## To do
Once the line containing "La3HfP4; No. 65; ML-r²SCAN; 90" is found in the entries below, reproduce it and every line after it, stopping at and including the line containing "Ba2Al2Se5; No. 41; ML-r²SCAN; 31"; reproduce nothing else, and keep each line exact.

[Stored data]

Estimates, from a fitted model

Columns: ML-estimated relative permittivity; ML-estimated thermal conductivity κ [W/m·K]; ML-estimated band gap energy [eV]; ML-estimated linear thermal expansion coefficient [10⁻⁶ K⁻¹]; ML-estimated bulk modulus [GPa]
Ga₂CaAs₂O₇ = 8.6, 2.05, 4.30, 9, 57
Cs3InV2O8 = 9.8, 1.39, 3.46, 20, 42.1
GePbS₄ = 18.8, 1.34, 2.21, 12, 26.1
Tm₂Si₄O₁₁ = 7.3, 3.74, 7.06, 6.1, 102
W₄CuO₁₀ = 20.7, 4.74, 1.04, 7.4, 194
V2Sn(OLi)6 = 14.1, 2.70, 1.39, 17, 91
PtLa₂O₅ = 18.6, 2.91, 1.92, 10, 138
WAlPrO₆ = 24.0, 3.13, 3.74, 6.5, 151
...
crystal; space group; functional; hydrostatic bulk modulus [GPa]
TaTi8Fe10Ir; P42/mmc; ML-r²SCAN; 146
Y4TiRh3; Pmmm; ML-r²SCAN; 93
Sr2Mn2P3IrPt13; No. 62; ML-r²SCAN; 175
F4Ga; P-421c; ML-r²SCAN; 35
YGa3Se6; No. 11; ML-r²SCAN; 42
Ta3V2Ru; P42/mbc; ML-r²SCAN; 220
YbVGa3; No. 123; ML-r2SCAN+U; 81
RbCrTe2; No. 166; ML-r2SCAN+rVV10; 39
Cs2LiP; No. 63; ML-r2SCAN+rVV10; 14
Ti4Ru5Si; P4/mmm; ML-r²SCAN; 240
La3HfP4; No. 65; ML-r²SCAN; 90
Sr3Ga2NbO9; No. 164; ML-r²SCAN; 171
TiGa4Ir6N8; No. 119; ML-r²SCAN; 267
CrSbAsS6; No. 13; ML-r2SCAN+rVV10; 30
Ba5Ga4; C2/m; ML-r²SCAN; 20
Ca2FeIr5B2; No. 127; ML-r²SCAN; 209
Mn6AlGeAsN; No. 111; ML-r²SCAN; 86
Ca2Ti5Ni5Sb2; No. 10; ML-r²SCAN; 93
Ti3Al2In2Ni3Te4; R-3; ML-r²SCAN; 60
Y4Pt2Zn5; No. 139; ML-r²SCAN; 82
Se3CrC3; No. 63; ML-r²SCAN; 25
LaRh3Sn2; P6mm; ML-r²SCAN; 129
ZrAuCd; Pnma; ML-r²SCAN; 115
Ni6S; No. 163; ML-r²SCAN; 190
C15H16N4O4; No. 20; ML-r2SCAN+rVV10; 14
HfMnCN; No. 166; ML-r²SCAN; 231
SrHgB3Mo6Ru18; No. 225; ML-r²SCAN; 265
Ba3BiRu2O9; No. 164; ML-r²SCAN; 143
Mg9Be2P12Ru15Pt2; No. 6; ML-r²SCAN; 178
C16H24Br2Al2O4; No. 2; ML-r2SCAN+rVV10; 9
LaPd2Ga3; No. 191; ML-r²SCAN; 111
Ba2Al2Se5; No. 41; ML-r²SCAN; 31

## Expected output
La3HfP4; No. 65; ML-r²SCAN; 90
Sr3Ga2NbO9; No. 164; ML-r²SCAN; 171
TiGa4Ir6N8; No. 119; ML-r²SCAN; 267
CrSbAsS6; No. 13; ML-r2SCAN+rVV10; 30
Ba5Ga4; C2/m; ML-r²SCAN; 20
Ca2FeIr5B2; No. 127; ML-r²SCAN; 209
Mn6AlGeAsN; No. 111; ML-r²SCAN; 86
Ca2Ti5Ni5Sb2; No. 10; ML-r²SCAN; 93
Ti3Al2In2Ni3Te4; R-3; ML-r²SCAN; 60
Y4Pt2Zn5; No. 139; ML-r²SCAN; 82
Se3CrC3; No. 63; ML-r²SCAN; 25
LaRh3Sn2; P6mm; ML-r²SCAN; 129
ZrAuCd; Pnma; ML-r²SCAN; 115
Ni6S; No. 163; ML-r²SCAN; 190
C15H16N4O4; No. 20; ML-r2SCAN+rVV10; 14
HfMnCN; No. 166; ML-r²SCAN; 231
SrHgB3Mo6Ru18; No. 225; ML-r²SCAN; 265
Ba3BiRu2O9; No. 164; ML-r²SCAN; 143
Mg9Be2P12Ru15Pt2; No. 6; ML-r²SCAN; 178
C16H24Br2Al2O4; No. 2; ML-r2SCAN+rVV10; 9
LaPd2Ga3; No. 191; ML-r²SCAN; 111
Ba2Al2Se5; No. 41; ML-r²SCAN; 31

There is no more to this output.